WORK ORDER:
Go to the line below containing "orthorhombic BaCu2Ge3O9·H2O [No." and print exactly from there through the line containing "Nb2Mn3Pd [Ama2] was", both included. Print nothing else.
[[ DATA FOR THIS EXERCISE, beginning ]]
Simulation summary

Within r2SCAN+rVV10, the Mössbauer hyperfine parameters of 119Sn in monoclinic SnGaBr5 [No. 9] is found to have a chemical isomer shift of tin relative to SnO2 or CaSnO3 of 3.81 mm/s, a Sn quadrupole splitting of 2.28 mm/s, a tin electric field gradient (Vzz) of -27.5 ×10²¹ V/m² and an electric field gradient asymmetry η at the tin nucleus of 0.11.
Within DFT-r2SCAN, tetragonal SnSr2O4 [No. 138] is found to have a strontium electric field gradient (Vzz) of -5.03 ×10²¹ V/m², an electric field gradient asymmetry η at the strontium nucleus of 0.46, a modulus of the strontium nuclear quadrupole coupling e²Qq/h of 37.1 MHz, a highest zero-field quadrupole resonance frequency of the Sr nuclei of 6.07 MHz, a tin electric field gradient (Vzz) of -7.74 ×10²¹ V/m² and an electric field gradient asymmetry η at the tin nucleus of 0.21.
Within DFT-r2SCAN, rhombohedral Au2Sr3 [No. 148] is found to have a C_abs/V of a small sphere in water (400–700 nm) of 59 μm²/μm³ and a C_abs/V of a small sphere in water (700–1350 nm) of 6.1 μm²/μm³.
Ti3Nb2Ga [P-3m1] was studied in DFT-r2SCAN, where its n(Ga 4p) per atom summed over filled states equals 2.6 and its EF-referenced center of mass of the occupied Ga 4p partial DOS equals -2.39 eV.
Within DFT-r2SCAN, tetragonal Al2Pt2NiMnTi2 [No. 115] is found to have an intensity reflection coefficient at 450 nm of 55 %, an intensity reflection coefficient at 550 nm of 54 %, an intensity reflection coefficient at 633 nm of 50 % and an intensity reflection coefficient at 650 nm of 49 %.
Within DFT-r2SCAN, AlNpO3 [R-3c] is found to have an Al–O nearest-neighbor distance of 1.88 Å and a Np–O nearest-neighbor distance of 2.51 Å.
orthorhombic Y6C4Te [No. 63] was studied in DFT-r2SCAN, where its interband imaginary permittivity ε″ at 0.5 eV equals 15, its interband imaginary permittivity ε″ at 0.75 eV equals 16, its interband imaginary permittivity ε″ at 1 eV equals 14, its interband imaginary permittivity ε″ at 1.25 eV equals 12, its interband imaginary permittivity ε″ at 1.5 eV equals 9.5 and its interband imaginary permittivity ε″ at 2 eV equals 11.
Within DFT-r2SCAN, rutile TiO2 [No. 136] is found to have a mh (∥ ab) of 1.9 m_0 and a mh* (∥ c) of 2.8 m_0. Experimentally, TiO2 (anatase, I41/amd) has a hole mass of 0.8 m_e.
Within DFT-HSE06, orthorhombic CrN [No. 59] is found to have a calculated VBM–CBM gap of 0.00 eV.
tetragonal CuCs2I2Br4 [No. 139] was studied in DFT-HSE06, where its size of the largest magnetic moment inside any copper atomic sphere equals 0.50 μB.
Within DFT-r2SCAN, cubic Pd2YCa [No. 225] is found to have a CIELAB lightness L* of 79, a CIELAB a* of 4, a b* of 18 and a C* value in CIELAB color space of 18.
tetragonal SnTaSc [No. 129] was studied in DFT-r2SCAN, where its bare plasma frequency ωpl equals 3.21 eV, its root-mean-square Fermi velocity equals 3.70 ×10⁵ m/s, its λ × ρ0 equals 19.3 ×10⁻¹⁶ Ω m², its lowest Drude plasma frequency equals 2.27 eV, its max. plasma freq. equals 3.59 eV and its resistivity scaling figure of merit ρλ for the best axis equals 16.2 ×10⁻¹⁶ Ω m².
Within DFT-r2SCAN, monoclinic MoW4V [No. 12] is found to have a C_abs/V of a small sphere in water (400–700 nm) of 11 μm²/μm³ and a C_abs/V of a small sphere in water (700–1350 nm) of 4.2 μm²/μm³.
tetragonal Cu2LiF6 [No. 136] was studied in DFT-r2SCAN, where its magnetic moment equals 0.00 Bohr magnetons per atom.
orthorhombic BaCu2Ge3O9·H2O [No. 63] was studied in DFT-r2SCAN, where its bandgap pressure coefficient αP equals 10.0 meV/GPa, its calculated change in band gap per unit volumetric strain equals -0.92 eV, its calculated volume deformation potential of the minimum direct band gap equals 3.05 eV, its d(log moment)/d(log volume) equals 0.05 and its B equals 92.3 GPa.
monoclinic Li2C2O4 [No. 14] was studied in DFT-r2SCAN, where its band gap Eg neglecting spin-orbit coupling (r2SCAN) equals 4.01 eV.
Within DFT-r2SCAN, cubic SnCoCu6S8 [No. 216] is found to have an E_f of -0.38 eV atom⁻¹.
Within DFT-HSE06, monoclinic CeAg3Cs2F12 [No. 5] is found to have a calculated VBM–CBM gap of 2.57 eV.
Within DFT-r2SCAN, monoclinic Ta4Zr2C3As3 [No. 15] is found to have a V/N of 14.8 Å³/atom.
Within r2SCAN+U, ZnVAs2O7 [P21/c] is found to have a n(Zn 3d) per atom summed over filled states of 9.9, a barycentre of the filled part of the Zn 3d band referenced to the valence band edge Ev of -5.32 eV, a n(V 3d) per atom summed over filled states of 3.0, a barycentre of the filled part of the V 3d band referenced to the valence band edge Ev of -3.18 eV, a n(As 4s) per atom summed over filled states of 1.0 and a barycentre of the filled part of the As 4s band referenced to the valence band edge Ev of -8.15 eV.
trigonal Pd2PaLiAs2 [No. 164] was studied in DFT-r2SCAN, where its E_f equals -0.88 eV atom⁻¹.
Within DFT-r2SCAN, hexagonal In3PtIr2Y3 [No. 189] is found to have a C_abs/V of a small sphere in water (400–700 nm) of 16 μm²/μm³ and a C_abs/V of a small sphere in water (700–1350 nm) of 5.9 μm²/μm³.
Nb2Mn3Pd [Ama2] was studied in DFT-r2SCAN, where its modulus of the palladium nuclear quadrupole coupling e²Qq/h equals 41.6 MHz and its highest zero-field quadrupole resonance frequency of the Pd nuclei equals 12.5 MHz.
monoclinic AgNiLa3 [No. 12] was studied in DFT-r2SCAN, where its average volume of lanthanum atoms by Bader partitioning equals 27.7 Å^3, its average volume of nickel atoms by Bader partitioning equals 23.9 Å^3 and its average volume of silver atoms by Bader partitioning equals 31.4 Å^3.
[[ DATA FOR THIS EXERCISE, end ]]
EXERCISE RESPONSE:
orthorhombic BaCu2Ge3O9·H2O [No. 63] was studied in DFT-r2SCAN, where its bandgap pressure coefficient αP equals 10.0 meV/GPa, its calculated change in band gap per unit volumetric strain equals -0.92 eV, its calculated volume deformation potential of the minimum direct band gap equals 3.05 eV, its d(log moment)/d(log volume) equals 0.05 and its B equals 92.3 GPa.
monoclinic Li2C2O4 [No. 14] was studied in DFT-r2SCAN, where its band gap Eg neglecting spin-orbit coupling (r2SCAN) equals 4.01 eV.
Within DFT-r2SCAN, cubic SnCoCu6S8 [No. 216] is found to have an E_f of -0.38 eV atom⁻¹.
Within DFT-HSE06, monoclinic CeAg3Cs2F12 [No. 5] is found to have a calculated VBM–CBM gap of 2.57 eV.
Within DFT-r2SCAN, monoclinic Ta4Zr2C3As3 [No. 15] is found to have a V/N of 14.8 Å³/atom.
Within r2SCAN+U, ZnVAs2O7 [P21/c] is found to have a n(Zn 3d) per atom summed over filled states of 9.9, a barycentre of the filled part of the Zn 3d band referenced to the valence band edge Ev of -5.32 eV, a n(V 3d) per atom summed over filled states of 3.0, a barycentre of the filled part of the V 3d band referenced to the valence band edge Ev of -3.18 eV, a n(As 4s) per atom summed over filled states of 1.0 and a barycentre of the filled part of the As 4s band referenced to the valence band edge Ev of -8.15 eV.
trigonal Pd2PaLiAs2 [No. 164] was studied in DFT-r2SCAN, where its E_f equals -0.88 eV atom⁻¹.
Within DFT-r2SCAN, hexagonal In3PtIr2Y3 [No. 189] is found to have a C_abs/V of a small sphere in water (400–700 nm) of 16 μm²/μm³ and a C_abs/V of a small sphere in water (700–1350 nm) of 5.9 μm²/μm³.
Nb2Mn3Pd [Ama2] was studied in DFT-r2SCAN, where its modulus of the palladium nuclear quadrupole coupling e²Qq/h equals 41.6 MHz and its highest zero-field quadrupole resonance frequency of the Pd nuclei equals 12.5 MHz.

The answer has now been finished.